What to do: Retype each line below without a single alteration.

Dataset section:
DFT results

HSE06 predicts that a (010)-oriented surface of ordered Hg0.5Zn0.5S [Pna21, orthorhombic] (t_film = 7.9 Å) has an ionization energy of 6.59 eV. r²SCAN predicts that a (010)-oriented surface of NiZr2S4 [Cm, monoclinic] (t_film = 9.1 Å) has an ionization energy of 4.79 eV. N12-SX predicts that the (110) surface of InAlAsSb [Pmn21] (7.5 Å film) has an ionization energy of 5.17 eV. HSE06 gives a (001) film of Ni4ZnO5 (about 7 Å thick ({110} on the underlying cubic axes)) (remark: not the ground state; doubtful) an ionization energy of 4.08 eV. r²SCAN gives a (010)-oriented surface of WCs2O2F4 [C2/m, monoclinic] (t_film = 12.3 Å) an ionization energy of 5.91 eV. LDA gives a (001)-oriented surface of BaSiF6 [Fm-3m, cubic] (t_film = 12.8 Å) an ionization energy of 8.47 eV. r²SCAN gives a sheet of InSiTe3 an ionization energy of 5.51 eV. r2SCAN+D3(BJ)-ATM predicts that a 2D sheet of PdSe6I2 [P-1, triclinic] (4 layers thick) has an ionization energy of 5.69 eV. BEEF-vdW gives a (100) film of CaBi2F8 (about 8 Å thick (on the ordered crystal's own axes)) an ionization energy of 8.55 eV. PBEsol predicts that a (100)-oriented surface of Ni2CaO5 [Pmmn, orthorhombic] (t_film = 7.2 Å) has an ionization energy of 5.11 eV. PBEsol predicts that a (100)-oriented surface of orthorhombic LaS2 (t_film = 12.1 Å) has an ionization energy of 4.27 eV. HSE06 gives the (010) surface of Pb5Se3Te2 [Immm] (6.3 Å film) an ionization energy of 4.61 eV. HSE06 predicts that a (100)-oriented surface of HgMnRb2Cl6 [Fm-3m, cubic] (t_film = 14.4 Å) (remark: not the ground state) has an ionization energy of 6.81 eV. HISS gives the (11-20) surface of SrPtTeO6 [P312] (7.9 Å film) an ionization energy of 7.48 eV. HISS gives a film with its surfaces parallel to the (100) planes of AuKBr3 (thickness ≈ 11 Å, indices referred to the ordered cell, Cl substituted for the outermost Br) an ionization energy of 6.10 eV. HSE06 gives the (100) surface of MgPbSe2 [C2/m] (4.0 Å film) an ionization energy of 5.23 eV. HSE06 predicts that a (10-11)-oriented surface of CaLi4Sb2 [R-3m, rhombohedral] (t_film = 7.9 Å) has an ionization energy of 2.83 eV. r²SCAN gives a (001)-oriented surface of UGeO4 [I41/a, tetragonal] (t_film = 11.0 Å) an ionization energy of 4.85 eV. PBEsol gives the (100) surface of SrTiN2 [P4/nmm] (13.5 Å film) an ionization energy of 3.49 eV. BLYP predicts that a (100)-oriented surface of CoLaN3 [P-1, triclinic] (t_film = 16.2 Å) has an ionization energy of 2.42 eV. mBEEF gives a sheet of In5Ga3Te4Se4 [Cm] (2 layers) (remark: doubtful) an ionization energy of 5.44 eV. MS0 gives the (11-20) surface of Ca2AgAuAs2 [P-6m2] (8.8 Å film) an ionization energy of 4.08 eV. vdW-DF3-opt2 predicts that a (11-20)-oriented surface of YNaSSe [R3m, rhombohedral] (t_film = 8.0 Å) has an ionization energy of 5.20 eV. HISS+SOC gives a (11-20)-oriented surface of AlGa4P3As2 [R3m, rhombohedral] (t_film = 3.9 Å) an ionization energy of 6.27 eV. vdW-DF3-opt1 predicts that a (101)-oriented surface of Y2Ba3O6 [I4/mmm, tetragonal] (t_film = 4.3 Å) has an ionization energy of 4.17 eV. r²SCAN gives a (110)-oriented surface of NbGaO4 [I41md, tetragonal] (t_film = 7.0 Å) an ionization energy of 8.15 eV. HSEsol predicts that the (110) surface of Al2CO [I-42d] (4.7 Å film) has an ionization energy of 5.32 eV. HSE06 gives a (010)-oriented surface of CdAuKS2 [P2/c, monoclinic] (t_film = 5.3 Å) an ionization energy of 5.38 eV. LDA predicts that a film with its surfaces parallel to the (010) planes of ordered GaP0.5As0.5 (thickness ≈ 14 Å, indexed as {11-20} in the underlying hexagonal cell, Sb substituted for the outermost As) has an ionization energy of 4.96 eV. LDA gives the (11-20) surface of Na2CdSTe [P3m1] (11.4 Å film) an ionization energy of 4.88 eV. r2SCAN+D3(BJ)-ATM gives a (100)-oriented surface of NbRbAsO5Cl [P4/nmm, tetragonal] (t_film = 6.7 Å) an ionization energy of 7.31 eV. r2SCAN+rVV10 predicts that a (110)-oriented surface of AgRbC2 [P4/mmm, tetragonal] (t_film = 15.8 Å) has an ionization energy of 5.08 eV.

At the r2SCAN shifted to the HSE06 gap level, RbHoO2 (R-3m) shows a refractive index at 589 nm (E ⊥ c) of 1.87 and a refractive index at 589 nm for light polarized along c of 1.81.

Answer to this problem:
DFT results

HSE06 predicts that a (010)-oriented surface of ordered Hg0.5Zn0.5S [Pna21, orthorhombic] (t_film = 7.9 Å) has an ionization energy of 6.59 eV. r²SCAN predicts that a (010)-oriented surface of NiZr2S4 [Cm, monoclinic] (t_film = 9.1 Å) has an ionization energy of 4.79 eV. N12-SX predicts that the (110) surface of InAlAsSb [Pmn21] (7.5 Å film) has an ionization energy of 5.17 eV. HSE06 gives a (001) film of Ni4ZnO5 (about 7 Å thick ({110} on the underlying cubic axes)) (remark: not the ground state; doubtful) an ionization energy of 4.08 eV. r²SCAN gives a (010)-oriented surface of WCs2O2F4 [C2/m, monoclinic] (t_film = 12.3 Å) an ionization energy of 5.91 eV. LDA gives a (001)-oriented surface of BaSiF6 [Fm-3m, cubic] (t_film = 12.8 Å) an ionization energy of 8.47 eV. r²SCAN gives a sheet of InSiTe3 an ionization energy of 5.51 eV. r2SCAN+D3(BJ)-ATM predicts that a 2D sheet of PdSe6I2 [P-1, triclinic] (4 layers thick) has an ionization energy of 5.69 eV. BEEF-vdW gives a (100) film of CaBi2F8 (about 8 Å thick (on the ordered crystal's own axes)) an ionization energy of 8.55 eV. PBEsol predicts that a (100)-oriented surface of Ni2CaO5 [Pmmn, orthorhombic] (t_film = 7.2 Å) has an ionization energy of 5.11 eV. PBEsol predicts that a (100)-oriented surface of orthorhombic LaS2 (t_film = 12.1 Å) has an ionization energy of 4.27 eV. HSE06 gives the (010) surface of Pb5Se3Te2 [Immm] (6.3 Å film) an ionization energy of 4.61 eV. HSE06 predicts that a (100)-oriented surface of HgMnRb2Cl6 [Fm-3m, cubic] (t_film = 14.4 Å) (remark: not the ground state) has an ionization energy of 6.81 eV. HISS gives the (11-20) surface of SrPtTeO6 [P312] (7.9 Å film) an ionization energy of 7.48 eV. HISS gives a film with its surfaces parallel to the (100) planes of AuKBr3 (thickness ≈ 11 Å, indices referred to the ordered cell, Cl substituted for the outermost Br) an ionization energy of 6.10 eV. HSE06 gives the (100) surface of MgPbSe2 [C2/m] (4.0 Å film) an ionization energy of 5.23 eV. HSE06 predicts that a (10-11)-oriented surface of CaLi4Sb2 [R-3m, rhombohedral] (t_film = 7.9 Å) has an ionization energy of 2.83 eV. r²SCAN gives a (001)-oriented surface of UGeO4 [I41/a, tetragonal] (t_film = 11.0 Å) an ionization energy of 4.85 eV. PBEsol gives the (100) surface of SrTiN2 [P4/nmm] (13.5 Å film) an ionization energy of 3.49 eV. BLYP predicts that a (100)-oriented surface of CoLaN3 [P-1, triclinic] (t_film = 16.2 Å) has an ionization energy of 2.42 eV. mBEEF gives a sheet of In5Ga3Te4Se4 [Cm] (2 layers) (remark: doubtful) an ionization energy of 5.44 eV. MS0 gives the (11-20) surface of Ca2AgAuAs2 [P-6m2] (8.8 Å film) an ionization energy of 4.08 eV. vdW-DF3-opt2 predicts that a (11-20)-oriented surface of YNaSSe [R3m, rhombohedral] (t_film = 8.0 Å) has an ionization energy of 5.20 eV. HISS+SOC gives a (11-20)-oriented surface of AlGa4P3As2 [R3m, rhombohedral] (t_film = 3.9 Å) an ionization energy of 6.27 eV. vdW-DF3-opt1 predicts that a (101)-oriented surface of Y2Ba3O6 [I4/mmm, tetragonal] (t_film = 4.3 Å) has an ionization energy of 4.17 eV. r²SCAN gives a (110)-oriented surface of NbGaO4 [I41md, tetragonal] (t_film = 7.0 Å) an ionization energy of 8.15 eV. HSEsol predicts that the (110) surface of Al2CO [I-42d] (4.7 Å film) has an ionization energy of 5.32 eV. HSE06 gives a (010)-oriented surface of CdAuKS2 [P2/c, monoclinic] (t_film = 5.3 Å) an ionization energy of 5.38 eV. LDA predicts that a film with its surfaces parallel to the (010) planes of ordered GaP0.5As0.5 (thickness ≈ 14 Å, indexed as {11-20} in the underlying hexagonal cell, Sb substituted for the outermost As) has an ionization energy of 4.96 eV. LDA gives the (11-20) surface of Na2CdSTe [P3m1] (11.4 Å film) an ionization energy of 4.88 eV. r2SCAN+D3(BJ)-ATM gives a (100)-oriented surface of NbRbAsO5Cl [P4/nmm, tetragonal] (t_film = 6.7 Å) an ionization energy of 7.31 eV. r2SCAN+rVV10 predicts that a (110)-oriented surface of AgRbC2 [P4/mmm, tetragonal] (t_film = 15.8 Å) has an ionization energy of 5.08 eV.

At the r2SCAN shifted to the HSE06 gap level, RbHoO2 (R-3m) shows a refractive index at 589 nm (E ⊥ c) of 1.87 and a refractive index at 589 nm for light polarized along c of 1.81.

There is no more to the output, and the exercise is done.